-- Exercise requirements --
Only a number is required: the count of lines in the material below that contain "nitride".

::::::

[r²SCAN] Cu2ZnTiSe4 (Pmn2_1): formation energy = -0.71 eV/atom
[r²SCAN] KLiZnTe2 (I-4m2), Va_Zn^{×}: M_tot(with vacancy) − M_tot(pristine) = 0.00 Bohr magnetons
[r2SCAN+rVV10] rock salt CrN: ρ = 6.21 g/cm^3, energy above the convex hull of competing phases = -326 meV per atom, cohesive energy Ec = 5.20 eV/atom; vs experiment: density 6.14 g/cm³ (cubic, theoretical), cohesive energy 5.14 eV per atom (NaCl type)
[r2SCAN+U, at the ground state's structure] Lu2GeO5 (C2/c): estimated energy of the trivalent cerium 5d state below the bottom of the conduction band = -0.20 eV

First-principles data

TaNbS2Te2 (#156) by optB88-vdW → mean atomic volume 24.1 Å^3/atom
RbOs2O6 (Fd-3m), +1% biaxial strain in the (001) plane by WC → calculated band gap 0.00 eV [experimental value: unstrained RbOs2O6 (Fd-3m): band gap 0 eV (a metal, no gap)]
Sn2STe (Pm), +0.75% biaxial strain in the (010) plane by PBEsol → lattice parameter a 4.474 Å, unit-cell edge length b 4.212 Å, unit cell dimension c 6.251 Å, mass per unit volume 5.625 g cm⁻³, mean nearest-neighbour (NN) spacing 2.761 Å, shortest S nearest-neighbour distance 2.629 Å
LiEuErSe3 (#12) by PBE+U → heat of formation -2.03 eV/atom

{"formula": "(001) intermetallic CoCu2 surface", "sg": "I4/mmm, No. 139", "case": "film 5.5 angstroms in thickness", "xc": "PET-OMat-S (machine-learned potential)", "surface energy [J/m²]": 1.60}
{"formula": "Sr3CrN3 (strontium chromium nitride)", "sg": "P63/m, No. 176", "case": "(0001) facet, film 10.5 angstroms in thickness", "xc": "GGA-PBE", "remark": "doubtful", "surface energy [J/m²]": 0.61}
{"formula": "(110) intermetallic TiIn surface", "sg": "P4/mmm, No. 123", "case": "film 10.5 angstroms in thickness", "xc": "GGA-PBEsol", "surface energy [J/m²]": 1.39}
{"formula": "(110) intermetallic AgCuAl2 surface", "sg": "P4mm, No. 99", "case": "film 6.0 angstroms in thickness", "xc": "DFT-LDA", "surface energy [J/m²]": 1.28}
{"formula": "(0001) intermetallic WSn2 surface", "sg": "P6222, No. 180", "case": "film 15.0 angstroms in thickness", "xc": "r²SCAN", "surface energy [J/m²]": 0.96}
{"formula": "ilmenite-type MgSnO3", "sg": "R-3", "case": "(11-20) surface, 10.6 Å film", "xc": "GGA-PBEsol", "surface energy [J/m²]": 1.61}
{"formula": "(110) intermetallic FePt2Ni surface", "sg": "Pmmm, No. 47", "case": "film 8.6 angstroms in thickness", "xc": "optB88-vdW", "remark": "doubtful: it includes the strain energy of another functional's geometry", "surface energy [J/m²]": 2.05}
{"formula": "ZrTi4N5 (zirconium titanium nitride)", "sg": "I4/m, No. 87", "case": "(001) facet, film 8.7 angstroms in thickness", "xc": "GGA-PBEsol", "remark": "doubtful: it includes the strain energy of another functional's geometry", "surface energy [J/m²]": 1.52}
{"formula": "ThSb2 (thorium antimonide)", "sg": "P4/nmm, No. 129", "case": "(100) facet, film 10.9 angstroms in thickness", "xc": "GGA-PBEsol", "surface energy [J/m²]": 1.17}
{"formula": "(010) m-HfO2 surface", "case": "film 7.8 angstroms in thickness", "xc": "GGA-PBE", "remark": "doubtful: the cell's symmetry or starting geometry may have kept it from a lower structure", "surface energy [J/m²]": 2.43}
{"formula": "(001) Al surface", "sg": "Fm-3m, No. 225", "case": "film 4.0 angstroms in thickness", "xc": "DFT-LDA", "surface energy [J/m²]": 1.16, "measured": "Al (fcc, Fm-3m): mean surface energy 1.14 J/m²"}
{"formula": "(110) zinc-blende AlP surface", "sg": "F-43m, No. 216", "case": "film 5.8 angstroms in thickness", "xc": "GGA-PBEsol", "surface energy [J/m²]": 1.06}
{"formula": "ZrTiC2 (zirconium titanium carbide)", "sg": "R-3m, No. 166", "case": "(11-20) facet, film 6.4 angstroms in thickness", "xc": "GGA-PBEsol", "surface energy [J/m²]": 3.45}
{"formula": "Mg3P2 (magnesium phosphide)", "sg": "P-3m1, No. 164", "case": "(11-20) facet, film 10.3 angstroms in thickness", "xc": "GGA-PBEsol", "surface energy [J/m²]": 0.96}
{"formula": "Co", "sg": "Fm-3m", "case": "(111) surface, 10.1 Å film", "xc": "RPBE", "surface energy [J/m²]": 1.90, "measured": "Co (Fm-3m): mean surface energy 2.282 J/m² (high temperature, near melting point)"}
{"formula": "BaSrF4 (barium strontium fluoride)", "sg": "P4/nmm, No. 129", "case": "(100) facet, film 6.3 angstroms in thickness", "xc": "PET-MAD-S 1.6 (machine-learned potential)", "surface energy [J/m²]": 0.59}
{"formula": "TiNbSi4 (titanium niobium silicide)", "sg": "F222, No. 22", "case": "(110) facet, film 8.3 angstroms in thickness", "xc": "r2SCAN+SOC", "remark": "doubtful: it includes the strain energy of another functional's geometry", "surface energy [J/m²]": 2.48}
{"formula": "(11-20) intermetallic NiAg surface", "sg": "P-6m2, No. 187", "case": "film 9.6 angstroms in thickness", "xc": "EAM (force field)", "surface energy [J/m²]": 1.15}
{"formula": "Ba2S3 (barium sulfide)", "sg": "I41md, No. 109", "case": "(110) facet, film 8.6 angstroms in thickness", "xc": "PET-MAD-S 1.6+D3(BJ) (machine-learned potential)", "surface energy [J/m²]": 0.60}
{"formula": "WMo", "sg": "Cmmm", "case": "(010) surface, 11.1 Å film", "xc": "DFT-LDA", "remark": "doubtful: it includes the strain energy of another functional's geometry", "surface energy [J/m²]": 3.42}
{"formula": "(111) Cu surface", "sg": "Fm-3m, No. 225", "case": "film 12.4 angstroms in thickness", "xc": "LDA (VWN)", "remark": "doubtful: it includes the strain energy of another functional's geometry", "surface energy [J/m²]": 1.80, "measured": "Cu (Fm-3m): mean surface energy 1.6 J/m² (solid just below melting point, approximate)"}
{"formula": "PdNiSi2 (palladium nickel silicide)", "sg": "P21/m, No. 11", "case": "(001) facet, film 5.9 angstroms in thickness", "xc": "GGA-PBEsol", "remark": "doubtful: it includes the strain energy of another functional's geometry", "surface energy [J/m²]": 2.03}
{"formula": "(11-20) AlInPSb surface", "sg": "R3m, No. 160", "case": "film 8.5 angstroms in thickness", "xc": "PET-MAD-S 1.6 (machine-learned potential)", "surface energy [J/m²]": 0.62}
{"formula": "(001) fcc Ni surface", "case": "film 6.9 angstroms in thickness", "xc": "EAM (force field)", "surface energy [J/m²]": 1.57, "measured": "Ni (Fm-3m): mean surface energy 2.28 J/m² (crystal-vapor)"}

::::::

-- Answer for this exercise --
2